Exercise requirements:
All of the entries below, duplicated exactly, make up the answer.
*** Opening of Recorded data ***
First-principles data

Compound, Space group, System, Functional, Remark, Result, experiment
β-lanthanum scandium borate, -, temperature: 300, Boltzmann equation in r2SCAN+U, -, "average lattice thermal conductivity at 300 K from the Boltzmann transport equation with r2SCAN+U 2.80 W/m-K; lattice thermal conductivity along the least conductive direction at 300 K (r2SCAN+U) 2.73 W/m-K; κL,max/κL,min (r2SCAN+U, 300 K) 1.04; mode-averaged phonon linewidth normalized by frequency at 300 K in r2SCAN with a Hubbard U correction 2.7 %; off-diagonal share of the phonon thermal conductivity at 300 K in an r2SCAN+U BTE calculation 23.58 %", LaSc3(BO3)4 (phase not stated): thermal conductivity = 3.52 W/(m K) (undoped host)
MgNi2F6, P42/mnm, "temperature: 300, grain: 20", Boltzmann equation in r2SCAN+U, without scattering by spins, average lattice thermal conductivity at 300 K from the Boltzmann transport equation with r2SCAN+U 14.27 W/m-K; minimum over directions of the lattice thermal conductivity κl at 300 K from Boltzmann transport using r2SCAN with a Hubbard U correction 12.61 W/m-K; κ_lat anisotropy ratio (max/min) at 300 K from BTE calculations using r2SCAN with a Hubbard U correction 1.40; r2SCAN+U direction-averaged lattice thermal conductivity κL for 20 nm grains at 300 K 6.32 W/m-K, -
Gd3CuO6, P-1, temperature: 300, Boltzmann equation in r2SCAN+U, without scattering by spins, "average lattice thermal conductivity at 300 K from the Boltzmann transport equation with r2SCAN+U 3.67 W/m-K; lattice thermal conductivity along the least conductive direction at 300 K (r2SCAN+U) 2.99 W/m-K; κL,max/κL,min (r2SCAN+U, 300 K) 1.34", -
NiAsO3, P-31m, "temperature: 300, grain: 50", Boltzmann equation in r2SCAN+U, without scattering by spins, average lattice thermal conductivity at 300 K from the Boltzmann transport equation with r2SCAN+U 19.05 W/m-K; minimum over directions of the lattice thermal conductivity κl at 300 K from Boltzmann transport using r2SCAN with a Hubbard U correction 14.74 W/m-K; κ_lat anisotropy ratio (max/min) at 300 K from BTE calculations using r2SCAN with a Hubbard U correction 1.44; r2SCAN+U direction-averaged lattice thermal conductivity κL for 50 nm grains at 300 K 7.6 W/m-K, -
Ba3Y2Cu2PtO10, C2/m, "temperature: 300, grain: 50", Boltzmann equation in r2SCAN+U, without scattering by spins, average lattice thermal conductivity at 300 K from the Boltzmann transport equation with r2SCAN+U 3.59 W/m-K; minimum over directions of the lattice thermal conductivity κl at 300 K from Boltzmann transport using r2SCAN with a Hubbard U correction 2.79 W/m-K; κ_lat anisotropy ratio (max/min) at 300 K from BTE calculations using r2SCAN with a Hubbard U correction 1.46; r2SCAN+U direction-averaged lattice thermal conductivity κL for 50 nm grains at 300 K 2.3 W/m-K, -
double perovskite Ba2NiMoO6, -, "temperature: 300, grain: 50", Boltzmann equation in r2SCAN+U, without scattering by spins, average lattice thermal conductivity at 300 K from the Boltzmann transport equation with r2SCAN+U 6.58 W/m-K; minimum over directions of the lattice thermal conductivity κl at 300 K from Boltzmann transport using r2SCAN with a Hubbard U correction 6.58 W/m-K; κ_lat anisotropy ratio (max/min) at 300 K from BTE calculations using r2SCAN with a Hubbard U correction 1.00; r2SCAN+U direction-averaged lattice thermal conductivity κL for 50 nm grains at 300 K 3.8 W/m-K, -
Dy2MgReO6, P21/c, temperature: 300, Boltzmann equation in r2SCAN+U, without scattering by spins, average lattice thermal conductivity at 300 K from the Boltzmann transport equation with r2SCAN+U 4.71 W/m-K; minimum over directions of the lattice thermal conductivity κl at 300 K from Boltzmann transport using r2SCAN with a Hubbard U correction 4.37 W/m-K, -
*** Close of Recorded data ***
Answer section:
First-principles data

Compound, Space group, System, Functional, Remark, Result, experiment
β-lanthanum scandium borate, -, temperature: 300, Boltzmann equation in r2SCAN+U, -, "average lattice thermal conductivity at 300 K from the Boltzmann transport equation with r2SCAN+U 2.80 W/m-K; lattice thermal conductivity along the least conductive direction at 300 K (r2SCAN+U) 2.73 W/m-K; κL,max/κL,min (r2SCAN+U, 300 K) 1.04; mode-averaged phonon linewidth normalized by frequency at 300 K in r2SCAN with a Hubbard U correction 2.7 %; off-diagonal share of the phonon thermal conductivity at 300 K in an r2SCAN+U BTE calculation 23.58 %", LaSc3(BO3)4 (phase not stated): thermal conductivity = 3.52 W/(m K) (undoped host)
MgNi2F6, P42/mnm, "temperature: 300, grain: 20", Boltzmann equation in r2SCAN+U, without scattering by spins, average lattice thermal conductivity at 300 K from the Boltzmann transport equation with r2SCAN+U 14.27 W/m-K; minimum over directions of the lattice thermal conductivity κl at 300 K from Boltzmann transport using r2SCAN with a Hubbard U correction 12.61 W/m-K; κ_lat anisotropy ratio (max/min) at 300 K from BTE calculations using r2SCAN with a Hubbard U correction 1.40; r2SCAN+U direction-averaged lattice thermal conductivity κL for 20 nm grains at 300 K 6.32 W/m-K, -
Gd3CuO6, P-1, temperature: 300, Boltzmann equation in r2SCAN+U, without scattering by spins, "average lattice thermal conductivity at 300 K from the Boltzmann transport equation with r2SCAN+U 3.67 W/m-K; lattice thermal conductivity along the least conductive direction at 300 K (r2SCAN+U) 2.99 W/m-K; κL,max/κL,min (r2SCAN+U, 300 K) 1.34", -
NiAsO3, P-31m, "temperature: 300, grain: 50", Boltzmann equation in r2SCAN+U, without scattering by spins, average lattice thermal conductivity at 300 K from the Boltzmann transport equation with r2SCAN+U 19.05 W/m-K; minimum over directions of the lattice thermal conductivity κl at 300 K from Boltzmann transport using r2SCAN with a Hubbard U correction 14.74 W/m-K; κ_lat anisotropy ratio (max/min) at 300 K from BTE calculations using r2SCAN with a Hubbard U correction 1.44; r2SCAN+U direction-averaged lattice thermal conductivity κL for 50 nm grains at 300 K 7.6 W/m-K, -
Ba3Y2Cu2PtO10, C2/m, "temperature: 300, grain: 50", Boltzmann equation in r2SCAN+U, without scattering by spins, average lattice thermal conductivity at 300 K from the Boltzmann transport equation with r2SCAN+U 3.59 W/m-K; minimum over directions of the lattice thermal conductivity κl at 300 K from Boltzmann transport using r2SCAN with a Hubbard U correction 2.79 W/m-K; κ_lat anisotropy ratio (max/min) at 300 K from BTE calculations using r2SCAN with a Hubbard U correction 1.46; r2SCAN+U direction-averaged lattice thermal conductivity κL for 50 nm grains at 300 K 2.3 W/m-K, -
double perovskite Ba2NiMoO6, -, "temperature: 300, grain: 50", Boltzmann equation in r2SCAN+U, without scattering by spins, average lattice thermal conductivity at 300 K from the Boltzmann transport equation with r2SCAN+U 6.58 W/m-K; minimum over directions of the lattice thermal conductivity κl at 300 K from Boltzmann transport using r2SCAN with a Hubbard U correction 6.58 W/m-K; κ_lat anisotropy ratio (max/min) at 300 K from BTE calculations using r2SCAN with a Hubbard U correction 1.00; r2SCAN+U direction-averaged lattice thermal conductivity κL for 50 nm grains at 300 K 3.8 W/m-K, -
Dy2MgReO6, P21/c, temperature: 300, Boltzmann equation in r2SCAN+U, without scattering by spins, average lattice thermal conductivity at 300 K from the Boltzmann transport equation with r2SCAN+U 4.71 W/m-K; minimum over directions of the lattice thermal conductivity κl at 300 K from Boltzmann transport using r2SCAN with a Hubbard U correction 4.37 W/m-K, -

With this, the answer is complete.